(Prompt) Go through the following data and transcribe exactly the stretch of lines from the one holding "[HSE06] GeSr2Te4 (Ama2, no." to the one holding "[HSE06] CClPa (C2/m, no.", both included.

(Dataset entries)
Simulation summary

[r2SCAN+rVV10] HgKNaSe2 (P2/c, no. 13): theoretical least direct gap = 2.21 eV, theoretical band gap with spin-orbit coupling = 2.02 eV
[HSE06] C16H12CdO5 (P2/c, no. 13): theoretical least direct gap = 2.67 eV, theoretical band gap with spin-orbit coupling = 2.52 eV
[HSE06] C7H8O2S (P-1): theoretical least direct gap = 3.60 eV, theoretical band gap with spin-orbit coupling = 3.55 eV
[HSE06] AsBiCs2Li4 (Pmm2, no. 25): theoretical least direct gap = 0.93 eV, theoretical band gap with spin-orbit coupling = 0.75 eV, theoretical least direct gap with spin-orbit coupling = 0.75 eV
[HSE06] LiSrPuSe3 (P21/m): theoretical least direct gap = 1.66 eV
[HSE06] GeSr2Te4 (Ama2, no. 40): theoretical least direct gap = 1.18 eV, theoretical band gap with spin-orbit coupling = 1.00 eV, theoretical least direct gap with spin-orbit coupling = 1.15 eV
[HSE06] Br2Cl2Cs2Cu (Cmce, no. 64): theoretical least direct gap = 2.74 eV
[r2SCAN+rVV10] Cl8CsLaZn2 (R-3, no. 148): theoretical least direct gap = 4.01 eV
[HSE06] AlPtTcTi (F-43m, no. 216): theoretical least direct gap = 0.72 eV, theoretical band gap with spin-orbit coupling = 0.68 eV, theoretical least direct gap with spin-orbit coupling = 0.68 eV
[r2SCAN+rVV10] Br20GeRb8Zr6 (Fm-3m, no. 225): theoretical least direct gap = 0.59 eV
[HSE06] As2BaMg2 (I4/mmm, no. 139): theoretical least direct gap = 1.71 eV, theoretical band gap with spin-orbit coupling = 1.09 eV
[HSE06] CClPa (C2/m, no. 12): theoretical least direct gap = 0.79 eV
[HSE06] NaSrHfSbO6 (F-43m): theoretical least direct gap = 5.46 eV, theoretical band gap with spin-orbit coupling = 5.46 eV, theoretical least direct gap with spin-orbit coupling = 5.46 eV
[r2SCAN+rVV10] C19H14O2S3 (P-1, no. 2): theoretical least direct gap = 2.13 eV
[HSE06] Ag2RhV2S6 (P-1): theoretical least direct gap = 1.73 eV
[HSE06] As3Ba2Cd2 (C2/m, no. 12): theoretical least direct gap = 0.68 eV, theoretical band gap with spin-orbit coupling = 0.65 eV
[HSE06] C21H17AsO (P21, no. 4): theoretical least direct gap = 3.27 eV, theoretical band gap with spin-orbit coupling = 3.23 eV
[HSE06] ReCO4N3H6 (P-1): theoretical least direct gap = 5.05 eV, theoretical band gap with spin-orbit coupling = 5.01 eV, theoretical least direct gap with spin-orbit coupling = 5.03 eV
[HSE06] BrCl2Cs2ISn (I4mm, no. 107): theoretical least direct gap = 2.03 eV, theoretical band gap with spin-orbit coupling = 1.85 eV, theoretical least direct gap with spin-orbit coupling = 1.85 eV
[HSE06] Mg2NiO6Sb (P21/m, no. 11): theoretical least direct gap = 1.69 eV
[HSE06] C6H2N2S2 (P-1, no. 2): theoretical least direct gap = 2.96 eV, theoretical band gap with spin-orbit coupling = 2.90 eV
[GW (G₀W₀@r2SCAN)] Ca(OH)2 (P-3m1): theoretical least direct gap = 7.63 eV, quasiparticle weight at valence top = 0.79, quasiparticle weight at conduction bottom = 0.87
[HSE06] Na2LiIrBr6 (R3): theoretical least direct gap = 3.42 eV, theoretical band gap with spin-orbit coupling = 3.25 eV, theoretical least direct gap with spin-orbit coupling = 3.25 eV
[HSE06] CsNiPaSe3 (P21/m, no. 11): theoretical least direct gap = 1.25 eV
[HSE06] Ce2O12W3 (C2/c, no. 15): theoretical least direct gap = 3.07 eV
[HSE06] H2PRb (C2/c, no. 15): theoretical least direct gap = 2.96 eV, theoretical band gap with spin-orbit coupling = 2.95 eV
[r2SCAN] RbTl(CO3)2 (C2/c): theoretical least direct gap = 2.50 eV, theoretical band gap with spin-orbit coupling = 2.15 eV
[HSE06] Br7Fe3I (P1, no. 1): theoretical least direct gap = 1.77 eV, theoretical band gap with spin-orbit coupling = 1.71 eV
[HSE06] Sn2AsP (R3m): theoretical least direct gap = 1.63 eV, theoretical band gap with spin-orbit coupling = 0.96 eV, theoretical least direct gap with spin-orbit coupling = 1.58 eV
[HSE06] AlCl6In2Na (P-3m1, no. 164): theoretical least direct gap = 4.54 eV, theoretical band gap with spin-orbit coupling = 4.51 eV
[HSE06] Al2As4CaSr2 (C2/m, no. 12): theoretical least direct gap = 0.86 eV, theoretical band gap with spin-orbit coupling = 0.77 eV
[r2SCAN] LiSe2TlZn (C2/m, no. 12): theoretical least direct gap = 1.97 eV, theoretical band gap with spin-orbit coupling = 1.72 eV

(Solution)
[HSE06] GeSr2Te4 (Ama2, no. 40): theoretical least direct gap = 1.18 eV, theoretical band gap with spin-orbit coupling = 1.00 eV, theoretical least direct gap with spin-orbit coupling = 1.15 eV
[HSE06] Br2Cl2Cs2Cu (Cmce, no. 64): theoretical least direct gap = 2.74 eV
[r2SCAN+rVV10] Cl8CsLaZn2 (R-3, no. 148): theoretical least direct gap = 4.01 eV
[HSE06] AlPtTcTi (F-43m, no. 216): theoretical least direct gap = 0.72 eV, theoretical band gap with spin-orbit coupling = 0.68 eV, theoretical least direct gap with spin-orbit coupling = 0.68 eV
[r2SCAN+rVV10] Br20GeRb8Zr6 (Fm-3m, no. 225): theoretical least direct gap = 0.59 eV
[HSE06] As2BaMg2 (I4/mmm, no. 139): theoretical least direct gap = 1.71 eV, theoretical band gap with spin-orbit coupling = 1.09 eV
[HSE06] CClPa (C2/m, no. 12): theoretical least direct gap = 0.79 eV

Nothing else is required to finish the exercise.